**What to do**
Keep to one stretch of the data below, the lines from the one with "HfO6PtSr2 (C2/m), neutral" up to and including the one with "S6SnTiZr (P3m1), neutral", and return that stretch exactly.

**Available data**
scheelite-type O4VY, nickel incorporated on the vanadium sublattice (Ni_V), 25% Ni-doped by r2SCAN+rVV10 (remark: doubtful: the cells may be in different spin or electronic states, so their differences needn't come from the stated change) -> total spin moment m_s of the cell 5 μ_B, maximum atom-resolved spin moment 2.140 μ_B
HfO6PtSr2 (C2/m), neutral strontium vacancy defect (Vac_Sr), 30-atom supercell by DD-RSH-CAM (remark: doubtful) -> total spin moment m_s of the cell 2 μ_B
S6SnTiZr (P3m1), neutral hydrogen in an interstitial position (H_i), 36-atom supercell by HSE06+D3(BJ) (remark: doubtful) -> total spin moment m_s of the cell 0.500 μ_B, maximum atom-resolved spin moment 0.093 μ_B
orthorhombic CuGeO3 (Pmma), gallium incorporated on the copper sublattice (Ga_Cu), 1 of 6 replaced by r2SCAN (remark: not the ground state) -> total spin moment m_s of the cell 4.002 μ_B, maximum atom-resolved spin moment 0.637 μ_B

**Exercise response**
HfO6PtSr2 (C2/m), neutral strontium vacancy defect (Vac_Sr), 30-atom supercell by DD-RSH-CAM (remark: doubtful) -> total spin moment m_s of the cell 2 μ_B
S6SnTiZr (P3m1), neutral hydrogen in an interstitial position (H_i), 36-atom supercell by HSE06+D3(BJ) (remark: doubtful) -> total spin moment m_s of the cell 0.500 μ_B, maximum atom-resolved spin moment 0.093 μ_B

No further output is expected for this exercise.